Only the lines from the one containing "139 W/(m K) |" to the end of the records should be given again, word for word and in full.

Records to use START

First-principles data

| Crystal | Space group | Case | Functional | Remark | Result |
|---|---|---|---|---|---|
| 4H-SiC | P63mc | substitutional Bi impurity at the Si site (BiSi), 4H polytype, hexagonal (h) Si site, charge +1, no free-carrier scattering, averaged over directions | HSE06 (partly with r2SCAN force constants) + T-matrix and Boltzmann transport | the same calculation in r2SCAN missed its lab check on dopants that give free carriers; the defect's scattering is probably a little low; from a small supercell, whose images affect the defect strongly | phononic thermal conductivity at 300 K with 1 × 10¹⁷ defects per cubic centimeter 463 W/(m K); phononic thermal conductivity at 300 K with 1 × 10¹⁸ defects per cubic centimeter 418 W/(m K); κ_ph (T = 300 K, n_def = 1 × 10¹⁹ cm⁻³) 306 W/(m K); k_ph (300 K, defect conc. 1e20 cm⁻³) 139 W/(m K) |
| cubic In2O3 | - | substitutional As impurity at the O site (AsO), charge +1, As relaxed off the site, no free-carrier scattering, 1e20 defects/cm³ | r2SCAN + T-matrix and Boltzmann transport | this method missed its lab check on dopants that give free carriers; the defect's scattering is probably a little low | lattice thermal conductivity at 300 K with a boundary scattering length of 20 nm 3.10 W/(m K); lattice thermal conductivity at 300 K with a boundary scattering length of 100 nm 4.63 W/(m K); lattice thermal conductivity at 300 K with a boundary scattering length of 1000 nm 7.46 W/(m K) |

Records to use END

• _Output of the task_
| 4H-SiC | P63mc | substitutional Bi impurity at the Si site (BiSi), 4H polytype, hexagonal (h) Si site, charge +1, no free-carrier scattering, averaged over directions | HSE06 (partly with r2SCAN force constants) + T-matrix and Boltzmann transport | the same calculation in r2SCAN missed its lab check on dopants that give free carriers; the defect's scattering is probably a little low; from a small supercell, whose images affect the defect strongly | phononic thermal conductivity at 300 K with 1 × 10¹⁷ defects per cubic centimeter 463 W/(m K); phononic thermal conductivity at 300 K with 1 × 10¹⁸ defects per cubic centimeter 418 W/(m K); κ_ph (T = 300 K, n_def = 1 × 10¹⁹ cm⁻³) 306 W/(m K); k_ph (300 K, defect conc. 1e20 cm⁻³) 139 W/(m K) |
| cubic In2O3 | - | substitutional As impurity at the O site (AsO), charge +1, As relaxed off the site, no free-carrier scattering, 1e20 defects/cm³ | r2SCAN + T-matrix and Boltzmann transport | this method missed its lab check on dopants that give free carriers; the defect's scattering is probably a little low | lattice thermal conductivity at 300 K with a boundary scattering length of 20 nm 3.10 W/(m K); lattice thermal conductivity at 300 K with a boundary scattering length of 100 nm 4.63 W/(m K); lattice thermal conductivity at 300 K with a boundary scattering length of 1000 nm 7.46 W/(m K) |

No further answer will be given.